#### EXERCISE AIM
Take the records below and set them down exactly, so that every line matches the original.
-=-=-
First-principles data

Crystal, Symmetry, Case, Method, E_f [eV/atom], experiment
ZnAlPS, "Pca2_1, no. 29", -, DFT (r2SCAN), -0.86, -
Ag6Re2O8TeSe, "P2_1, no. 4", -, DFT (r2SCAN), -0.94, -
AgBi12In19O48, "P-1, no. 2", -, r2SCANh, -1.46, -
RaCl2, Fm-3m, no spin, r2SCAN+rVV10, -2.94, -
MgBe2Te3, "Cmc2_1, no. 36", -, r2SCAN+rVV10, -0.62, -
Hf4MoC5, "I4/m, no. 87", -, DFT (r2SCAN), -0.84, -
LiScZr15O31, "P1, no. 1", -, DFT (r2SCAN), -3.62, -
Ba4Sb6O19, "Pn-3, no. 201", -, DFT (r2SCAN), -2.10, -
AuScO2, "R-3m, no. 166", -, hybrid DFT (HSE06), -2.32, -
Hf2BSb, P63/mmc, -, DFT (r2SCAN), -0.71, -
As2S3, "Ia-3, no. 206", -, r2SCAN+rVV10, -0.08, "As2S3 (α, orpiment, P21/c): formation enthalpy -85.8 kJ/mol (298.15 K)"
Mg4CoIr6P6, "Im-3m, no. 229", -, DFT (r2SCAN), -0.64, -
GdAl23ZrSi5O48, "Pm, no. 6", -, DFT (r2SCAN), -3.20, -
EuLu6ZrMo12O48, "P1, no. 1", -, DFT (r2SCAN), -2.67, -
Rb15In7Ir8O30, "C2/m, no. 12", -, DFT (r2SCAN), -1.36, -
PbCd3Ti4O12, "R-3, no. 148", -, DFT (r2SCAN), -2.54, -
-=-=-
#### WRITTEN SOLUTION
First-principles data

Crystal, Symmetry, Case, Method, E_f [eV/atom], experiment
ZnAlPS, "Pca2_1, no. 29", -, DFT (r2SCAN), -0.86, -
Ag6Re2O8TeSe, "P2_1, no. 4", -, DFT (r2SCAN), -0.94, -
AgBi12In19O48, "P-1, no. 2", -, r2SCANh, -1.46, -
RaCl2, Fm-3m, no spin, r2SCAN+rVV10, -2.94, -
MgBe2Te3, "Cmc2_1, no. 36", -, r2SCAN+rVV10, -0.62, -
Hf4MoC5, "I4/m, no. 87", -, DFT (r2SCAN), -0.84, -
LiScZr15O31, "P1, no. 1", -, DFT (r2SCAN), -3.62, -
Ba4Sb6O19, "Pn-3, no. 201", -, DFT (r2SCAN), -2.10, -
AuScO2, "R-3m, no. 166", -, hybrid DFT (HSE06), -2.32, -
Hf2BSb, P63/mmc, -, DFT (r2SCAN), -0.71, -
As2S3, "Ia-3, no. 206", -, r2SCAN+rVV10, -0.08, "As2S3 (α, orpiment, P21/c): formation enthalpy -85.8 kJ/mol (298.15 K)"
Mg4CoIr6P6, "Im-3m, no. 229", -, DFT (r2SCAN), -0.64, -
GdAl23ZrSi5O48, "Pm, no. 6", -, DFT (r2SCAN), -3.20, -
EuLu6ZrMo12O48, "P1, no. 1", -, DFT (r2SCAN), -2.67, -
Rb15In7Ir8O30, "C2/m, no. 12", -, DFT (r2SCAN), -1.36, -
PbCd3Ti4O12, "R-3, no. 148", -, DFT (r2SCAN), -2.54, -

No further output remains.